What you output should match the data below exactly.

Collected data entries:
>>>>>
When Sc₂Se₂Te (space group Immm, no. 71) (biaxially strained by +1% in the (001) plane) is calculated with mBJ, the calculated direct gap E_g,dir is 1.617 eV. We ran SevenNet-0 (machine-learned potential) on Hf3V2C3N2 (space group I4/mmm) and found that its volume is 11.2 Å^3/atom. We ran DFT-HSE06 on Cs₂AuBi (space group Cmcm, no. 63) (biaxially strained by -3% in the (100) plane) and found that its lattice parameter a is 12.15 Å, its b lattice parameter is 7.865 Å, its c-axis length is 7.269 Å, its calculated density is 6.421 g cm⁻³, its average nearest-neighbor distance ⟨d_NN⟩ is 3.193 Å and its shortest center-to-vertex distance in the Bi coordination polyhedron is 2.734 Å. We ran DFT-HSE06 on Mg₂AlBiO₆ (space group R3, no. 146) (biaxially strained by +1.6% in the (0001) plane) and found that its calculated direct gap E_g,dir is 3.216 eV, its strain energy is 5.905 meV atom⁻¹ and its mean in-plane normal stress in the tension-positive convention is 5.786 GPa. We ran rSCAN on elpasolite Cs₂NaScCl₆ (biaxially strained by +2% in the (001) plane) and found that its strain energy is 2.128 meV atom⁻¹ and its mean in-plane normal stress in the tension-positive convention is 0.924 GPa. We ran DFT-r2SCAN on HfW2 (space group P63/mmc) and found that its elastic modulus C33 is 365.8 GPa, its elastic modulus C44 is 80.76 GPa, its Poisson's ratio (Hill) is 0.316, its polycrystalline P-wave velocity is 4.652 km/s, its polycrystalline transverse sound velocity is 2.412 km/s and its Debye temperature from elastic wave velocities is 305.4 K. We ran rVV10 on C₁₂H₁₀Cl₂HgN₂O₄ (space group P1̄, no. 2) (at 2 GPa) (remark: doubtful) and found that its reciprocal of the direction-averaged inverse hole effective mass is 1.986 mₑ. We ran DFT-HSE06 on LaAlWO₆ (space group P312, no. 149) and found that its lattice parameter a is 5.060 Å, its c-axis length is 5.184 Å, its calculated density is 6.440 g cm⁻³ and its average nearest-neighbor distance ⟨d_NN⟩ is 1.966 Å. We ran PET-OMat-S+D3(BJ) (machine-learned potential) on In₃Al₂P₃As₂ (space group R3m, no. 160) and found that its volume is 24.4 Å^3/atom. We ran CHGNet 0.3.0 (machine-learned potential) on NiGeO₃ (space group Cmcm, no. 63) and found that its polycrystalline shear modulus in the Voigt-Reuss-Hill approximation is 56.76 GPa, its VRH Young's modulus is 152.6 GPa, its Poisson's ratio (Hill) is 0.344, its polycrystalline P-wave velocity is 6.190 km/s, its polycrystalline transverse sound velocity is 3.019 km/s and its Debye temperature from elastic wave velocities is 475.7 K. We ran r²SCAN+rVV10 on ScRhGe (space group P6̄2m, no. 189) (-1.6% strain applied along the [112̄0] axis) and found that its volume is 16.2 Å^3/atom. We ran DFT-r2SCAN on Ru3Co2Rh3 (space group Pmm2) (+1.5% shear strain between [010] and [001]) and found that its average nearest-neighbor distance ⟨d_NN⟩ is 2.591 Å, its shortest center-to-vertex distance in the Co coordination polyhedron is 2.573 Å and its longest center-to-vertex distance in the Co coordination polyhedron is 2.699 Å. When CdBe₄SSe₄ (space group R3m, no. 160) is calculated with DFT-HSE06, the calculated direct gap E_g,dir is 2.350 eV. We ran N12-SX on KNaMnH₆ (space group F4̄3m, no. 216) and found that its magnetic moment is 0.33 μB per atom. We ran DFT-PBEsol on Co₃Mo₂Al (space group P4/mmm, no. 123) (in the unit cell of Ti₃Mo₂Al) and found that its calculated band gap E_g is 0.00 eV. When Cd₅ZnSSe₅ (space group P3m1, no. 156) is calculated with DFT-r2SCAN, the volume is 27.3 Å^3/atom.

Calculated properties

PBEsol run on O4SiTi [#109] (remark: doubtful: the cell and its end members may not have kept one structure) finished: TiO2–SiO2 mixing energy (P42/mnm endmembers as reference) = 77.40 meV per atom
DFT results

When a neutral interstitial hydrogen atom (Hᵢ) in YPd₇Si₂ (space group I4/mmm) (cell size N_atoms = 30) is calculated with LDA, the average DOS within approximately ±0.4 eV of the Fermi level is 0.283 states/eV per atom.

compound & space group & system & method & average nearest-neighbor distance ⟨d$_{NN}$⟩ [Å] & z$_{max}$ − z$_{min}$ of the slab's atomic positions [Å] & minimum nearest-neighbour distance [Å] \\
<<<<<
Exercise result ▸
When Sc₂Se₂Te (space group Immm, no. 71) (biaxially strained by +1% in the (001) plane) is calculated with mBJ, the calculated direct gap E_g,dir is 1.617 eV. We ran SevenNet-0 (machine-learned potential) on Hf3V2C3N2 (space group I4/mmm) and found that its volume is 11.2 Å^3/atom. We ran DFT-HSE06 on Cs₂AuBi (space group Cmcm, no. 63) (biaxially strained by -3% in the (100) plane) and found that its lattice parameter a is 12.15 Å, its b lattice parameter is 7.865 Å, its c-axis length is 7.269 Å, its calculated density is 6.421 g cm⁻³, its average nearest-neighbor distance ⟨d_NN⟩ is 3.193 Å and its shortest center-to-vertex distance in the Bi coordination polyhedron is 2.734 Å. We ran DFT-HSE06 on Mg₂AlBiO₆ (space group R3, no. 146) (biaxially strained by +1.6% in the (0001) plane) and found that its calculated direct gap E_g,dir is 3.216 eV, its strain energy is 5.905 meV atom⁻¹ and its mean in-plane normal stress in the tension-positive convention is 5.786 GPa. We ran rSCAN on elpasolite Cs₂NaScCl₆ (biaxially strained by +2% in the (001) plane) and found that its strain energy is 2.128 meV atom⁻¹ and its mean in-plane normal stress in the tension-positive convention is 0.924 GPa. We ran DFT-r2SCAN on HfW2 (space group P63/mmc) and found that its elastic modulus C33 is 365.8 GPa, its elastic modulus C44 is 80.76 GPa, its Poisson's ratio (Hill) is 0.316, its polycrystalline P-wave velocity is 4.652 km/s, its polycrystalline transverse sound velocity is 2.412 km/s and its Debye temperature from elastic wave velocities is 305.4 K. We ran rVV10 on C₁₂H₁₀Cl₂HgN₂O₄ (space group P1̄, no. 2) (at 2 GPa) (remark: doubtful) and found that its reciprocal of the direction-averaged inverse hole effective mass is 1.986 mₑ. We ran DFT-HSE06 on LaAlWO₆ (space group P312, no. 149) and found that its lattice parameter a is 5.060 Å, its c-axis length is 5.184 Å, its calculated density is 6.440 g cm⁻³ and its average nearest-neighbor distance ⟨d_NN⟩ is 1.966 Å. We ran PET-OMat-S+D3(BJ) (machine-learned potential) on In₃Al₂P₃As₂ (space group R3m, no. 160) and found that its volume is 24.4 Å^3/atom. We ran CHGNet 0.3.0 (machine-learned potential) on NiGeO₃ (space group Cmcm, no. 63) and found that its polycrystalline shear modulus in the Voigt-Reuss-Hill approximation is 56.76 GPa, its VRH Young's modulus is 152.6 GPa, its Poisson's ratio (Hill) is 0.344, its polycrystalline P-wave velocity is 6.190 km/s, its polycrystalline transverse sound velocity is 3.019 km/s and its Debye temperature from elastic wave velocities is 475.7 K. We ran r²SCAN+rVV10 on ScRhGe (space group P6̄2m, no. 189) (-1.6% strain applied along the [112̄0] axis) and found that its volume is 16.2 Å^3/atom. We ran DFT-r2SCAN on Ru3Co2Rh3 (space group Pmm2) (+1.5% shear strain between [010] and [001]) and found that its average nearest-neighbor distance ⟨d_NN⟩ is 2.591 Å, its shortest center-to-vertex distance in the Co coordination polyhedron is 2.573 Å and its longest center-to-vertex distance in the Co coordination polyhedron is 2.699 Å. When CdBe₄SSe₄ (space group R3m, no. 160) is calculated with DFT-HSE06, the calculated direct gap E_g,dir is 2.350 eV. We ran N12-SX on KNaMnH₆ (space group F4̄3m, no. 216) and found that its magnetic moment is 0.33 μB per atom. We ran DFT-PBEsol on Co₃Mo₂Al (space group P4/mmm, no. 123) (in the unit cell of Ti₃Mo₂Al) and found that its calculated band gap E_g is 0.00 eV. When Cd₅ZnSSe₅ (space group P3m1, no. 156) is calculated with DFT-r2SCAN, the volume is 27.3 Å^3/atom.

Calculated properties

PBEsol run on O4SiTi [#109] (remark: doubtful: the cell and its end members may not have kept one structure) finished: TiO2–SiO2 mixing energy (P42/mnm endmembers as reference) = 77.40 meV per atom
DFT results

When a neutral interstitial hydrogen atom (Hᵢ) in YPd₇Si₂ (space group I4/mmm) (cell size N_atoms = 30) is calculated with LDA, the average DOS within approximately ±0.4 eV of the Fermi level is 0.283 states/eV per atom.

compound & space group & system & method & average nearest-neighbor distance ⟨d$_{NN}$⟩ [Å] & z$_{max}$ − z$_{min}$ of the slab's atomic positions [Å] & minimum nearest-neighbour distance [Å] \\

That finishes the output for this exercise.